• [Directions for this task]:
Return, from the listing below, each line where the word "level" appears.

• [Input data]:
According to r2SCAN+rVV10 with HSE06 band edges, a δ-NbN (100)/orthorhombic PtO2 (110) stack (remark: this method failed a lab check: a barrier's change between two metals on one substrate) has a barrier height ΦBn of 1.00 eV and a barrier height ΦBp of 1.11 eV.
According to r2SCAN+rVV10 with HSE06 band edges, a C40 NbGe2 (0001)/rhombohedral B (10-11) stack (remark: this method failed a lab check: a barrier's change between two metals on one substrate) has a barrier height ΦBn of 1.69 eV and a barrier height ΦBp of 0.362 eV.
At the r2SCAN+rVV10 with HSE06 band edges level, a cubic TaC (100)/trigonal ZrSe2 (0001) stack (remark: this method failed a lab check: a barrier's change between two metals on one substrate) shows a barrier height ΦBn of 0.145 eV and a barrier height ΦBp of 0.700 eV.
At the r2SCAN+rVV10 with HSE06 band edges level, P4/mmm Sr2Nb5O9(001) on P212121 KAs(001) (remark: this method failed a lab check: a barrier's change between two metals on one substrate) shows a barrier height ΦBn of 0.821 eV and a barrier height ΦBp of 0.525 eV.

• [Output of the task]:
At the r2SCAN+rVV10 with HSE06 band edges level, a cubic TaC (100)/trigonal ZrSe2 (0001) stack (remark: this method failed a lab check: a barrier's change between two metals on one substrate) shows a barrier height ΦBn of 0.145 eV and a barrier height ΦBp of 0.700 eV.
At the r2SCAN+rVV10 with HSE06 band edges level, P4/mmm Sr2Nb5O9(001) on P212121 KAs(001) (remark: this method failed a lab check: a barrier's change between two metals on one substrate) shows a barrier height ΦBn of 0.821 eV and a barrier height ΦBp of 0.525 eV.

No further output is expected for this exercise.